_Exercise_
So that nothing is lost, transcribe each line of the records exactly.

_Data to process_
....

Estimated by a model fitted to DFT

- ZnSe, migration of the Sn interstitial, +2 charge state: ML-HSE migration barrier 1 eV
- 4H-SiC in #186, Cl–Li defect pair (Cl_i–Li_i): ML-estimated HSE pair binding energy for neutral defects (> 0 is attractive) 2.67 eV
- beta-Ga2O3 in C2/m, As on O's site next to interstitial N: ML-predicted HSE pair binding energy for (As_O-N_i)^2+ formed from As_O^+ + N_i^+ (> 0 is attractive) 1.05 eV
- wurtzite AlN in P63mc, Ti on Al's site next to interstitial Cl: estimated HSE pair binding energy for neutral defects (> 0 is attractive) 1.77 eV
- orthorhombic Si2N2O, migration of the I_N–V_N pair, +3 charge state: ML-predicted r²SCAN migration barrier 4.29 eV
- bixbyite In2O3, migration of the W interstitial, +3 charge state: ML-estimated r²SCAN migration barrier 1.73 eV
- monoclinic HfO2 in P21/c, Lu on Hf's site next to Se on O's site: estimated HSE (remark: shallow levels aren't counted) E_c − ε(7+/5+) 5.2 eV
- GaN, H–Li defect pair (H_i–Li_i): ML-predicted HSE pair binding energy for neutral defects (> 0 is attractive) 1.75 eV
- hexagonal La2O3, migration of the Re_La–V_La pair, +1 charge state: ML-predicted r²SCAN migration barrier 2.2 eV
- MgO, C–Li defect pair (C_O–Li_i): estimated HSE pair binding energy for (C_O-Li_i)^7+ formed from C_O^6+ + Li_i^+ (> 0 is attractive) -1.99 eV
- α-Al2O3, Fe–H defect pair (Fe_Al–H_i): estimated HSE pair binding energy for neutral defects (> 0 is attractive) 3.04 eV
- HfZrO4 in #7, Mn–Si defect pair (Mn_Hf–Si_Hf), alloy in an ordered configuration: ML-HSE pair binding energy for (Mn_Hf-Si_Hf)^5- formed from Mn_Hf^3- + Si_Hf^2- (> 0 is attractive) -0.57 eV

Rough figures, taken from calculations and perturbed at random

At the approximate HSE06 hybrid DFT level, F on O's site next to N on O's site in β-Ga2O3 [C2/m] (remark: F_O–N_O(+4) may not be converged) shows a charge-state transition level (4+/2+) referenced to the VBM of 0 eV.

....

_Exercise solution_
Estimated by a model fitted to DFT

- ZnSe, migration of the Sn interstitial, +2 charge state: ML-HSE migration barrier 1 eV
- 4H-SiC in #186, Cl–Li defect pair (Cl_i–Li_i): ML-estimated HSE pair binding energy for neutral defects (> 0 is attractive) 2.67 eV
- beta-Ga2O3 in C2/m, As on O's site next to interstitial N: ML-predicted HSE pair binding energy for (As_O-N_i)^2+ formed from As_O^+ + N_i^+ (> 0 is attractive) 1.05 eV
- wurtzite AlN in P63mc, Ti on Al's site next to interstitial Cl: estimated HSE pair binding energy for neutral defects (> 0 is attractive) 1.77 eV
- orthorhombic Si2N2O, migration of the I_N–V_N pair, +3 charge state: ML-predicted r²SCAN migration barrier 4.29 eV
- bixbyite In2O3, migration of the W interstitial, +3 charge state: ML-estimated r²SCAN migration barrier 1.73 eV
- monoclinic HfO2 in P21/c, Lu on Hf's site next to Se on O's site: estimated HSE (remark: shallow levels aren't counted) E_c − ε(7+/5+) 5.2 eV
- GaN, H–Li defect pair (H_i–Li_i): ML-predicted HSE pair binding energy for neutral defects (> 0 is attractive) 1.75 eV
- hexagonal La2O3, migration of the Re_La–V_La pair, +1 charge state: ML-predicted r²SCAN migration barrier 2.2 eV
- MgO, C–Li defect pair (C_O–Li_i): estimated HSE pair binding energy for (C_O-Li_i)^7+ formed from C_O^6+ + Li_i^+ (> 0 is attractive) -1.99 eV
- α-Al2O3, Fe–H defect pair (Fe_Al–H_i): estimated HSE pair binding energy for neutral defects (> 0 is attractive) 3.04 eV
- HfZrO4 in #7, Mn–Si defect pair (Mn_Hf–Si_Hf), alloy in an ordered configuration: ML-HSE pair binding energy for (Mn_Hf-Si_Hf)^5- formed from Mn_Hf^3- + Si_Hf^2- (> 0 is attractive) -0.57 eV

Rough figures, taken from calculations and perturbed at random

At the approximate HSE06 hybrid DFT level, F on O's site next to N on O's site in β-Ga2O3 [C2/m] (remark: F_O–N_O(+4) may not be converged) shows a charge-state transition level (4+/2+) referenced to the VBM of 0 eV.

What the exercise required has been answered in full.